◆ Work item: Go through the records and filter out every line lacking the word "formation"; copy the lines that remain.

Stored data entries
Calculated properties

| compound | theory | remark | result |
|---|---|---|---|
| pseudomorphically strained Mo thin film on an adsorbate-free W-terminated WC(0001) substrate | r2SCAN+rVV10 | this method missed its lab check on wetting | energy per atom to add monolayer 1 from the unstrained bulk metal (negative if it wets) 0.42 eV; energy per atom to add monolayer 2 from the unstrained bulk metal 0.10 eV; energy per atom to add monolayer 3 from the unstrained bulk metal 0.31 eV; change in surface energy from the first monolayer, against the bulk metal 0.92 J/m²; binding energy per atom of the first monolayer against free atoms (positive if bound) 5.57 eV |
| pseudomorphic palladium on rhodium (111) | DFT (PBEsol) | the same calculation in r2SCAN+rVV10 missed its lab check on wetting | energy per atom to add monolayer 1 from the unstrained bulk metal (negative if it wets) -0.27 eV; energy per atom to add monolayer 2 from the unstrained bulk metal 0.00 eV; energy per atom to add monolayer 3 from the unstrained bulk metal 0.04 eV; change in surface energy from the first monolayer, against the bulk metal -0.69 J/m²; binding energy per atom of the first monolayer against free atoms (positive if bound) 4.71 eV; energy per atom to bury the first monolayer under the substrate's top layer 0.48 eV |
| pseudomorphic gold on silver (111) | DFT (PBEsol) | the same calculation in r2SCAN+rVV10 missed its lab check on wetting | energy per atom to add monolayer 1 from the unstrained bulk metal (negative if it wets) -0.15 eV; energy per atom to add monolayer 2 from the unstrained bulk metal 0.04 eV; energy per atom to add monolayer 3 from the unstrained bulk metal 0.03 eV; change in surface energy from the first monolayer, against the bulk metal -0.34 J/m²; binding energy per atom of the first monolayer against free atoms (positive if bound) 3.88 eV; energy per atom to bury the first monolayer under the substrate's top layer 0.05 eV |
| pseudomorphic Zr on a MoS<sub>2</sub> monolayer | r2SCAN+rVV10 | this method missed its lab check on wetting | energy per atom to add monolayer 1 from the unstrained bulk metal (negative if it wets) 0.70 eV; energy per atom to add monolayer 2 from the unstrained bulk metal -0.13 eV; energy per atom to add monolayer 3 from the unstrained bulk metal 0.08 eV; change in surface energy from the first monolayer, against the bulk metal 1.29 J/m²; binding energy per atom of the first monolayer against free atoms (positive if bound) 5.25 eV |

---

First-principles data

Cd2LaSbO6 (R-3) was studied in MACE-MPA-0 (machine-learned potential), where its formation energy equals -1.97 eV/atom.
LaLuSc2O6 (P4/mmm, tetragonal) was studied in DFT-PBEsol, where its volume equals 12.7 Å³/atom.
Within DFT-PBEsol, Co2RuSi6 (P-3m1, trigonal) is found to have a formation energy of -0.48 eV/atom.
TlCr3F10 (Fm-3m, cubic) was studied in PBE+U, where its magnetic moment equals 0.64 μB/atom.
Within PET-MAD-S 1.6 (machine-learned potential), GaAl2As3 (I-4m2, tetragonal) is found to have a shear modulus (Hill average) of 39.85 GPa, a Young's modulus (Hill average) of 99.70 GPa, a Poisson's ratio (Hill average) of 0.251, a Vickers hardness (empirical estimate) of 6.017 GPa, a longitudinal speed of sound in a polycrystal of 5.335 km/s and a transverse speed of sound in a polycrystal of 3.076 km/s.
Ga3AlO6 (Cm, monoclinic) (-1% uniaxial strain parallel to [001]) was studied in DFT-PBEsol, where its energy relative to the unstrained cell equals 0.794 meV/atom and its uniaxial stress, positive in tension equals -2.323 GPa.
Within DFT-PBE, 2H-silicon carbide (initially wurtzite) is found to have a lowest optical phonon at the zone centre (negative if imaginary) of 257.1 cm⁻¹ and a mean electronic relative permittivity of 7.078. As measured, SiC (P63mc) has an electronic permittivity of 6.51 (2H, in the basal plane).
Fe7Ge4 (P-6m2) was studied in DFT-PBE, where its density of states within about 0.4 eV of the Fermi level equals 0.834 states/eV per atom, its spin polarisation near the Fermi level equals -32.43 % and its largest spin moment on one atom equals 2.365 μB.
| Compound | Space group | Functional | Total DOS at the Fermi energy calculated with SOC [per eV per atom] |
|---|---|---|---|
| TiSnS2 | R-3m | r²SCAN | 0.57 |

◆ Response to this task:
Cd2LaSbO6 (R-3) was studied in MACE-MPA-0 (machine-learned potential), where its formation energy equals -1.97 eV/atom.
Within DFT-PBEsol, Co2RuSi6 (P-3m1, trigonal) is found to have a formation energy of -0.48 eV/atom.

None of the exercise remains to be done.